» The task:
When a line below contains the string "remark", show that line.

*** Opening Data for review ***

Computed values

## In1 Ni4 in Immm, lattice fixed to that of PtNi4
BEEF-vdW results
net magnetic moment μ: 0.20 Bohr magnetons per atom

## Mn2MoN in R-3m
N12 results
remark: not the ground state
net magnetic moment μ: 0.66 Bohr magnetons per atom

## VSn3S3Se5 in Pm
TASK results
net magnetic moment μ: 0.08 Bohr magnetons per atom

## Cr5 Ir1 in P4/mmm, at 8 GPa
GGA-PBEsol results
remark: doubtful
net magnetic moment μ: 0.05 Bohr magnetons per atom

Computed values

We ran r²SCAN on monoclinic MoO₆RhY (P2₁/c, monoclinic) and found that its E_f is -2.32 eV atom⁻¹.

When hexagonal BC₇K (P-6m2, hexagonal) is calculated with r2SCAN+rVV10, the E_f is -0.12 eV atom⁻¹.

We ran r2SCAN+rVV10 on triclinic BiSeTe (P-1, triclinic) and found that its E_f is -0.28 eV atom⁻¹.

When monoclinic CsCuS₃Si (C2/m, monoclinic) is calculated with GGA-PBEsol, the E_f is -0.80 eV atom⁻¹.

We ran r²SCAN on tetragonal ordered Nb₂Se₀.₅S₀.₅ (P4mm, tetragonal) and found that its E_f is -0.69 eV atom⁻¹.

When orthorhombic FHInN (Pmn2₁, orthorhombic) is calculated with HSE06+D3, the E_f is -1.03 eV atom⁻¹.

*** Closing Data for review ***

» Output of the task:
remark: not the ground state
remark: doubtful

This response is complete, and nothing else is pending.